Using the records below, quote only the span that opens with the line containing "Formula & Space" and closes with the line containing "state 0.24 eV \\", exactly and inclusively.

● Supplied material
------------------------------

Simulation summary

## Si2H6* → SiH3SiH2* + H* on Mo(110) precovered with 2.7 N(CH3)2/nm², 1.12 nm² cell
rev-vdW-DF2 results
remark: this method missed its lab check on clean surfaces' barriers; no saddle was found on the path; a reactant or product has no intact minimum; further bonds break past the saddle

------------------------------

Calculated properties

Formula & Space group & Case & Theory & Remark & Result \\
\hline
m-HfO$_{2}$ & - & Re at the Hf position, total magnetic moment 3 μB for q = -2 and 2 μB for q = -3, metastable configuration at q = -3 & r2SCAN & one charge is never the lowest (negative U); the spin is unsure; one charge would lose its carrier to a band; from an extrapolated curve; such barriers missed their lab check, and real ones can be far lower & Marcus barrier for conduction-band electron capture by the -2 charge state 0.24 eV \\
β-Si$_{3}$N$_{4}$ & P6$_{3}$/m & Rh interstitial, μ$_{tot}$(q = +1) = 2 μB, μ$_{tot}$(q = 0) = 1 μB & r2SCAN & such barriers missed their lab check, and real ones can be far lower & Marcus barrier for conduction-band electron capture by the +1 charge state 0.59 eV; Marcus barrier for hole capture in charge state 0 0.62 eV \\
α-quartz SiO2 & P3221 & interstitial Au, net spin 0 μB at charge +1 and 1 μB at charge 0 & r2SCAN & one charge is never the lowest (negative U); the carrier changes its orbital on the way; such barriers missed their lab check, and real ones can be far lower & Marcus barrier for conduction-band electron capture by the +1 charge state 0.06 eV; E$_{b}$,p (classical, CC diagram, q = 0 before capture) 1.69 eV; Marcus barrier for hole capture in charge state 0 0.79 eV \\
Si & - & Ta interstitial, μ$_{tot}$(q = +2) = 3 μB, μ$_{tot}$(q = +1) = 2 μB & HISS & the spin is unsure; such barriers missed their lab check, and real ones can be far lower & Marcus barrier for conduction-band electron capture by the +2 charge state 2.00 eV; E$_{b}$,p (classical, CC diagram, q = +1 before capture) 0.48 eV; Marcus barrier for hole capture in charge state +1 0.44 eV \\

------------------------------

● Solution
Formula & Space group & Case & Theory & Remark & Result \\
\hline
m-HfO$_{2}$ & - & Re at the Hf position, total magnetic moment 3 μB for q = -2 and 2 μB for q = -3, metastable configuration at q = -3 & r2SCAN & one charge is never the lowest (negative U); the spin is unsure; one charge would lose its carrier to a band; from an extrapolated curve; such barriers missed their lab check, and real ones can be far lower & Marcus barrier for conduction-band electron capture by the -2 charge state 0.24 eV \\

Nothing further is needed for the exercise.